ABOUT THIS TASK: Up to and including the line that contains "O -4.037 -5.15 11.058", repeat each line of the data exactly, starting from the first.

BEGIN INFORMATION SHOWN

O -6.477 -4.157 4.189
O -11.52 -9.373 4.397
O -11.497 -4.655 4.391
Si -3.052 -7.395 4.661
Si -3.042 -2.68 4.656
O -7.149 -6.495 4.842
O -7.143 -1.795 4.841
O -4.642 -7.085 4.889
O -4.632 -2.363 4.878
Ba -10.006 -7.132 5.292
O -14.87 -7.023 5.258
Ba -9.997 -2.428 5.274
O -14.863 -2.274 5.251
Si -7.108 -9.673 5.491
Si -7.095 -4.964 5.502
O -8.649 -9.346 5.78
O -8.632 -4.62 5.796
O -2.296 -7.079 6.013
O -2.287 -2.366 6.009
Ba -13.57 -9.421 6.136
Ba -13.582 -4.744 6.119
O -6.195 -9.527 6.801
Ba -17.387 -7.062 6.771
O -6.17 -4.828 6.805
Ba -17.368 -2.367 6.778
O -12.169 -2.425 6.935
O -12.15 -6.946 6.977
O -16.087 -9.501 7.64
O -16.082 -4.769 7.641
Ba -4.683 -6.942 7.678
Ba -4.692 -2.241 7.664
O -9.691 -7.019 8.031
O -9.735 -2.372 8.096
Si -11.248 -6.732 8.282
Si -11.311 -2.116 8.254
O -3.139 -9.45 8.492
Ba -8.373 -9.284 8.489
O -3.104 -4.731 8.507
Ba -8.352 -4.609 8.521
N -11.47 -9.843 8.56
O -11.314 -5.164 8.837
Si -15.523 -9.045 9.042
O -13.894 -9.028 8.968
O -13.842 -4.566 8.965
Si -15.466 -4.383 9.044
O -16.008 -7.512 9.359
O -6.819 -7.137 9.354
O -15.788 -2.81 9.384
O -6.817 -2.421 9.353
O -11.838 -7.496 9.637
O -11.931 -2.843 9.616
Si -12.445 -9.023 9.721
Si -12.425 -4.398 9.77
Si -3.012 -9.048 10.018
Si -3.056 -4.329 10.038
O -3.487 -7.486 10.201
O -3.558 -2.774 10.198
O -15.947 -9.868 10.391
O -15.998 -5.156 10.386
Si -16.352 -11.427 10.699
O -1.527 -9.186 10.679
Si -16.435 -6.702 10.716
O -1.611 -4.418 10.801
Si -6.979 -6.817 10.896
Si -6.991 -2.092 10.89
O -7.511 -9.964 11.063
O -7.46 -5.267 11.087
O -4.037 -5.15 11.058
O -3.955 -0.422 11.103
O -12.458 -9.486 11.236
O -12.488 -4.789 11.301
Si -4.039 -6.711 11.541
Si -4.045 -1.988 11.555
O -8.134 -7.624 11.737
O -8.127 -2.924 11.732
O -5.619 -7.081 11.769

END INFORMATION SHOWN

ANSWER SECTION:
O -6.477 -4.157 4.189
O -11.52 -9.373 4.397
O -11.497 -4.655 4.391
Si -3.052 -7.395 4.661
Si -3.042 -2.68 4.656
O -7.149 -6.495 4.842
O -7.143 -1.795 4.841
O -4.642 -7.085 4.889
O -4.632 -2.363 4.878
Ba -10.006 -7.132 5.292
O -14.87 -7.023 5.258
Ba -9.997 -2.428 5.274
O -14.863 -2.274 5.251
Si -7.108 -9.673 5.491
Si -7.095 -4.964 5.502
O -8.649 -9.346 5.78
O -8.632 -4.62 5.796
O -2.296 -7.079 6.013
O -2.287 -2.366 6.009
Ba -13.57 -9.421 6.136
Ba -13.582 -4.744 6.119
O -6.195 -9.527 6.801
Ba -17.387 -7.062 6.771
O -6.17 -4.828 6.805
Ba -17.368 -2.367 6.778
O -12.169 -2.425 6.935
O -12.15 -6.946 6.977
O -16.087 -9.501 7.64
O -16.082 -4.769 7.641
Ba -4.683 -6.942 7.678
Ba -4.692 -2.241 7.664
O -9.691 -7.019 8.031
O -9.735 -2.372 8.096
Si -11.248 -6.732 8.282
Si -11.311 -2.116 8.254
O -3.139 -9.45 8.492
Ba -8.373 -9.284 8.489
O -3.104 -4.731 8.507
Ba -8.352 -4.609 8.521
N -11.47 -9.843 8.56
O -11.314 -5.164 8.837
Si -15.523 -9.045 9.042
O -13.894 -9.028 8.968
O -13.842 -4.566 8.965
Si -15.466 -4.383 9.044
O -16.008 -7.512 9.359
O -6.819 -7.137 9.354
O -15.788 -2.81 9.384
O -6.817 -2.421 9.353
O -11.838 -7.496 9.637
O -11.931 -2.843 9.616
Si -12.445 -9.023 9.721
Si -12.425 -4.398 9.77
Si -3.012 -9.048 10.018
Si -3.056 -4.329 10.038
O -3.487 -7.486 10.201
O -3.558 -2.774 10.198
O -15.947 -9.868 10.391
O -15.998 -5.156 10.386
Si -16.352 -11.427 10.699
O -1.527 -9.186 10.679
Si -16.435 -6.702 10.716
O -1.611 -4.418 10.801
Si -6.979 -6.817 10.896
Si -6.991 -2.092 10.89
O -7.511 -9.964 11.063
O -7.46 -5.267 11.087
O -4.037 -5.15 11.058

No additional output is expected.